## EXERCISE BRIEF:
Among the entries that follow, the required portion opens with the line containing "Simulation summary" and closes with the line containing "NbS2 (P63/mmc), ε_[11-20]". Give that portion again exactly, and nothing else.

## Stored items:
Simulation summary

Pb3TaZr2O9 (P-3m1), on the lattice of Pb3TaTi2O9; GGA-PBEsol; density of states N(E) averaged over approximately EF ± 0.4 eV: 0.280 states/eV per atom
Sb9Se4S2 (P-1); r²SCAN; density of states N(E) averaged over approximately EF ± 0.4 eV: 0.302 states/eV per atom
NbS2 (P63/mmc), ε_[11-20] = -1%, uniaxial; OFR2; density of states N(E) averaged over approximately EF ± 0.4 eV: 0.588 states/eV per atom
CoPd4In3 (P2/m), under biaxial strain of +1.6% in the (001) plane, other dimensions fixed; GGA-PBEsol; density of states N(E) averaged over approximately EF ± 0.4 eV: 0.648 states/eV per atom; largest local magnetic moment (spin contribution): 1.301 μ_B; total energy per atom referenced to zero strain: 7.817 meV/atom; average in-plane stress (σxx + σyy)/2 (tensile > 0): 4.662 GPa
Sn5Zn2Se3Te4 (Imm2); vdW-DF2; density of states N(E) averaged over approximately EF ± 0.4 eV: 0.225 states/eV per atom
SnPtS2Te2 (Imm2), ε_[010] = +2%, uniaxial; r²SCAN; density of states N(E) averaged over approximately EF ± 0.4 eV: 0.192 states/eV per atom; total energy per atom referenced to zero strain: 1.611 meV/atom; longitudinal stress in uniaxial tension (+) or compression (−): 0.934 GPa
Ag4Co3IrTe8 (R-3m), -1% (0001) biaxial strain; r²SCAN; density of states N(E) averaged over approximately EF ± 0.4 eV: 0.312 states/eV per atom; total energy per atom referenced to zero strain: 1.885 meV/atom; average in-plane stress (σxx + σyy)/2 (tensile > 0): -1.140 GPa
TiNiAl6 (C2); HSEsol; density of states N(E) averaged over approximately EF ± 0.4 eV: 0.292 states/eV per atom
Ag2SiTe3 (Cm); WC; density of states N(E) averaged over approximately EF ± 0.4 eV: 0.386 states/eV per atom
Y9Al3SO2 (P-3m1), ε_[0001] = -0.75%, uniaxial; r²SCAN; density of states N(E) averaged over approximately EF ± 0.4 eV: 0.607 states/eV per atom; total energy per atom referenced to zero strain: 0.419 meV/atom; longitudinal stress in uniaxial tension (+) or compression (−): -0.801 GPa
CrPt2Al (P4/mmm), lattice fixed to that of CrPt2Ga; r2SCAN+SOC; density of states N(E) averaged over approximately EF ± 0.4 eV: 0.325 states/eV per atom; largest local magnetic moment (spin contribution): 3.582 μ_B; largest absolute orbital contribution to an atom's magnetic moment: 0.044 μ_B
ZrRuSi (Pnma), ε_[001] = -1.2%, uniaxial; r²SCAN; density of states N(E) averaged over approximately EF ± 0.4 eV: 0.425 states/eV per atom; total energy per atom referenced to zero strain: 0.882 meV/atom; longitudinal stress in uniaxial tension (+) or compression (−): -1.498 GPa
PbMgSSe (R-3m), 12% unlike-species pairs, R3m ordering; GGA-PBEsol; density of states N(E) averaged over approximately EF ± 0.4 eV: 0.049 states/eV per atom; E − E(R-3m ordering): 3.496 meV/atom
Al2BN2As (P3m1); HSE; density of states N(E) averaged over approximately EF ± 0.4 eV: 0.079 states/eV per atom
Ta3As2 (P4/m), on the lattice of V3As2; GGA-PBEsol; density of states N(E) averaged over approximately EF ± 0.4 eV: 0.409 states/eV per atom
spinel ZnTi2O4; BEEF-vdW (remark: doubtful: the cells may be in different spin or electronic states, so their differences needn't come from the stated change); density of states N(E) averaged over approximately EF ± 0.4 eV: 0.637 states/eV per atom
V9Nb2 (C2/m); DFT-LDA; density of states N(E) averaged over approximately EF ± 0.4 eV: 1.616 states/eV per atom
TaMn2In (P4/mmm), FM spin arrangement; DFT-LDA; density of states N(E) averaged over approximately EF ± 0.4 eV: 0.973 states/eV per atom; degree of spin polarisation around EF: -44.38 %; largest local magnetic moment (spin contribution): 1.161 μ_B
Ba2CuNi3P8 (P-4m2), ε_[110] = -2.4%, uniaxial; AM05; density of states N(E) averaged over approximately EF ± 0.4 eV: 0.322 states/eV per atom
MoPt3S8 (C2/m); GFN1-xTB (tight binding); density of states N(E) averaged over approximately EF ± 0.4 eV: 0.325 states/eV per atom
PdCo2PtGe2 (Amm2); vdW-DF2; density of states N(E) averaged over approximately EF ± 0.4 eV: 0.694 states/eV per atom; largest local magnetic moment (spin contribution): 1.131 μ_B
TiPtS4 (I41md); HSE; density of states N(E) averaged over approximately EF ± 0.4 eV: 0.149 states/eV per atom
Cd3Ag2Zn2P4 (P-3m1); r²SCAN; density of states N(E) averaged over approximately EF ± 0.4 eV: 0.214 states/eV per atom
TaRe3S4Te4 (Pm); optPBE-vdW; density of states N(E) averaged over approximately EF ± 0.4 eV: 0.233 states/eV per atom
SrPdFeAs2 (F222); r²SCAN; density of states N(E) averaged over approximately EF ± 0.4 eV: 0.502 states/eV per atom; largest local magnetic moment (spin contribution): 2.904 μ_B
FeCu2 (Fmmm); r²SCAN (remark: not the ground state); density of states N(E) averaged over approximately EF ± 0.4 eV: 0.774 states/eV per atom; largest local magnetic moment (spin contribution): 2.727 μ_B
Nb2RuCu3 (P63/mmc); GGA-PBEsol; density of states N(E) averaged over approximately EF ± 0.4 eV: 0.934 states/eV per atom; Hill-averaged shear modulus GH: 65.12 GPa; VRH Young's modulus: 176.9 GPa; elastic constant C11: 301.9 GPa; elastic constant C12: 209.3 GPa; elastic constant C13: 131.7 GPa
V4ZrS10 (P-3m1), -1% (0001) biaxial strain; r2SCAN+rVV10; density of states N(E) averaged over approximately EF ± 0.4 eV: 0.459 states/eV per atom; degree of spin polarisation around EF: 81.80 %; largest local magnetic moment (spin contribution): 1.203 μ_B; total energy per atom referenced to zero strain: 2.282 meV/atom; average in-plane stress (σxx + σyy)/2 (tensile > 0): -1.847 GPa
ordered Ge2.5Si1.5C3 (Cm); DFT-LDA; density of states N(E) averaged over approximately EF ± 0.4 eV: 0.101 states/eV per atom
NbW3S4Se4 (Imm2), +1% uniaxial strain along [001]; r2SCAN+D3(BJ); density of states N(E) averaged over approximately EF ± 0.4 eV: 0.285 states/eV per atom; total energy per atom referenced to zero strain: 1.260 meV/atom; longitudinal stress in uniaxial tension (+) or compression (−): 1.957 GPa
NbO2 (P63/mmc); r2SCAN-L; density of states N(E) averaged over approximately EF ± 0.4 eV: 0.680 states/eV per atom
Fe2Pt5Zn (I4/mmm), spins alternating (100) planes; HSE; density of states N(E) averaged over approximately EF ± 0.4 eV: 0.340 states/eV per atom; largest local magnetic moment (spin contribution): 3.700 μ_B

...

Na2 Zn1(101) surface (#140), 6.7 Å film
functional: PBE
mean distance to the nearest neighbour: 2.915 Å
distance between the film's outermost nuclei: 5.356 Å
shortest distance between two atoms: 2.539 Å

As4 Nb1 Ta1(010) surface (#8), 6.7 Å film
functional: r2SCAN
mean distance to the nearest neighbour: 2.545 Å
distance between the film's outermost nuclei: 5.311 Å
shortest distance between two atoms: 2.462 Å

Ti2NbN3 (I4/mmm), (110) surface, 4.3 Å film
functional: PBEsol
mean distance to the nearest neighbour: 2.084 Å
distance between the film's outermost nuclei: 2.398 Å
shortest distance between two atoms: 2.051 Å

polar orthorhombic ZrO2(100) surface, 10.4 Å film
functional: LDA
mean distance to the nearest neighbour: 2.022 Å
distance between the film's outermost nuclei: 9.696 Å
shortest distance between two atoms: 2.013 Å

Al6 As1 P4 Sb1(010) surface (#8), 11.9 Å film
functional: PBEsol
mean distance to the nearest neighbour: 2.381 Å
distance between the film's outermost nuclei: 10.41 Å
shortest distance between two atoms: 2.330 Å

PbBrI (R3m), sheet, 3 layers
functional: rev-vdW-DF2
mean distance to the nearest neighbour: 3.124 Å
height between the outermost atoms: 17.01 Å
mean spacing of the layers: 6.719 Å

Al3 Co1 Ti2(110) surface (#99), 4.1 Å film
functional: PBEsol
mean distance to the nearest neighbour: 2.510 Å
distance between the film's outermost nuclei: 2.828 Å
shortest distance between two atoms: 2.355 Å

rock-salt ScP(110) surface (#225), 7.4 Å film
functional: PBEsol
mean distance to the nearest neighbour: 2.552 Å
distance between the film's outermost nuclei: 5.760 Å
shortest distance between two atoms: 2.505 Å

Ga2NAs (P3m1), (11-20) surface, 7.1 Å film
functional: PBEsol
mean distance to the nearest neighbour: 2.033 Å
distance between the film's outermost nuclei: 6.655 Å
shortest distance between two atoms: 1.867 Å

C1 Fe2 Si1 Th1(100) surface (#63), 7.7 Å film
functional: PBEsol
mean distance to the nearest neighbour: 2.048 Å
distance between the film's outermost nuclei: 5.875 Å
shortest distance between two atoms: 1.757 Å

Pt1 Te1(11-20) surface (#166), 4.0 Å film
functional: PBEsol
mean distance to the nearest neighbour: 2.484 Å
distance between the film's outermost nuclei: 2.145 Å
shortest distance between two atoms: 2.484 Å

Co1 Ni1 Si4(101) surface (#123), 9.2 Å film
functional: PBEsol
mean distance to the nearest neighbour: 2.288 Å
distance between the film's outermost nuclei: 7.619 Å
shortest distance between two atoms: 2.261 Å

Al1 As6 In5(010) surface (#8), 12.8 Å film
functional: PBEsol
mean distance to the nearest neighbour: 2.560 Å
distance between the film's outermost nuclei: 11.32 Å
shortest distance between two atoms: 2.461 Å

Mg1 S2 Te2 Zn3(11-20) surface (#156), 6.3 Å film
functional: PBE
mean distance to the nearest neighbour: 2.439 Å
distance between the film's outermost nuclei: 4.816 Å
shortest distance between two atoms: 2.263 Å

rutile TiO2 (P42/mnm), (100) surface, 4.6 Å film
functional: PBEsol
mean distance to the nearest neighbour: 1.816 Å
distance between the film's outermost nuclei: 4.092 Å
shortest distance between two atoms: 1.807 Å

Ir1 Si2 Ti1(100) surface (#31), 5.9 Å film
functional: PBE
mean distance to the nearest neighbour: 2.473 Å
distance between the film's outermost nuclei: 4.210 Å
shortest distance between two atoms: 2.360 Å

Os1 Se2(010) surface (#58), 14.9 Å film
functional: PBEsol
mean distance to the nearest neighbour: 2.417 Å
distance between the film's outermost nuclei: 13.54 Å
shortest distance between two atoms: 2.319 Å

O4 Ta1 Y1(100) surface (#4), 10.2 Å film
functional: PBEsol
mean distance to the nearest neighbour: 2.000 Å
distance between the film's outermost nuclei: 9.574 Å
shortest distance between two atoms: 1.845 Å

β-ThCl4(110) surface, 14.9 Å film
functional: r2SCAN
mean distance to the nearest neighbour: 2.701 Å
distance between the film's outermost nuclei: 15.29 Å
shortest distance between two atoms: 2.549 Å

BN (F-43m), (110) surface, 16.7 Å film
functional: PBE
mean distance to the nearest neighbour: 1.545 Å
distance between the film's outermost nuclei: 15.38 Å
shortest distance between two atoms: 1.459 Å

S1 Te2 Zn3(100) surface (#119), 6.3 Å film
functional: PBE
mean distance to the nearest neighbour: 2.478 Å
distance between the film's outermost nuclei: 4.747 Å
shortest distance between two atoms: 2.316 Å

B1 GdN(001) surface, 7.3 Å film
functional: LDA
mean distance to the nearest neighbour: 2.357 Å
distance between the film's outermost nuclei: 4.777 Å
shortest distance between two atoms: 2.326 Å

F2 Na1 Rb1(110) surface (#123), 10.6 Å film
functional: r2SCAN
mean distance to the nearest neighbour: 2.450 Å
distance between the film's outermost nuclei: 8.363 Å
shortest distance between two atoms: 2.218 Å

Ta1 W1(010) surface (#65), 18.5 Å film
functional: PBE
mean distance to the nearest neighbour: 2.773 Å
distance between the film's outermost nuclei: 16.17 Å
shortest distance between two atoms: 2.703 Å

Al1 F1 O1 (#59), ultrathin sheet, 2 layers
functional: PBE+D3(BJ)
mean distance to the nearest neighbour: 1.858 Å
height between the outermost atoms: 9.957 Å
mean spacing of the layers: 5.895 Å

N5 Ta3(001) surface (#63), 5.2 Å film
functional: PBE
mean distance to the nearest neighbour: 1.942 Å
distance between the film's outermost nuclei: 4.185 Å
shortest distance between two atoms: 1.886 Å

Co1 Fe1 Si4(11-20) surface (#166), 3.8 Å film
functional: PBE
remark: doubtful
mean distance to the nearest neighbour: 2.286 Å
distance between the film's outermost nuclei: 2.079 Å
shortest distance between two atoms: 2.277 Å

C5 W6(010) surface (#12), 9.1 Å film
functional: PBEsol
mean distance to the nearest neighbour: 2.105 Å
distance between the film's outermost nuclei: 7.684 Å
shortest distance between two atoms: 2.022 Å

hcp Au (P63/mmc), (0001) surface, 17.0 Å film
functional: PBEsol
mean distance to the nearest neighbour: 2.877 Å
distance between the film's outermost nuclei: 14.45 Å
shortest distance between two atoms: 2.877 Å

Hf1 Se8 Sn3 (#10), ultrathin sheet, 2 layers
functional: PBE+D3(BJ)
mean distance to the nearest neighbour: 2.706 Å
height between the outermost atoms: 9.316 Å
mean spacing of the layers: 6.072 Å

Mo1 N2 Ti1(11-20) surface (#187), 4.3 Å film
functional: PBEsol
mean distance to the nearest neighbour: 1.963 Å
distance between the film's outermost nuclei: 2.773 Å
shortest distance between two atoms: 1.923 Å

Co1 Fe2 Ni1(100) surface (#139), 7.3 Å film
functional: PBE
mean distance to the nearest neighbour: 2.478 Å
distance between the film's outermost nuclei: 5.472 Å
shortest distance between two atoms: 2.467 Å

## ANSWER FOR THIS EXERCISE:
Simulation summary

Pb3TaZr2O9 (P-3m1), on the lattice of Pb3TaTi2O9; GGA-PBEsol; density of states N(E) averaged over approximately EF ± 0.4 eV: 0.280 states/eV per atom
Sb9Se4S2 (P-1); r²SCAN; density of states N(E) averaged over approximately EF ± 0.4 eV: 0.302 states/eV per atom
NbS2 (P63/mmc), ε_[11-20] = -1%, uniaxial; OFR2; density of states N(E) averaged over approximately EF ± 0.4 eV: 0.588 states/eV per atom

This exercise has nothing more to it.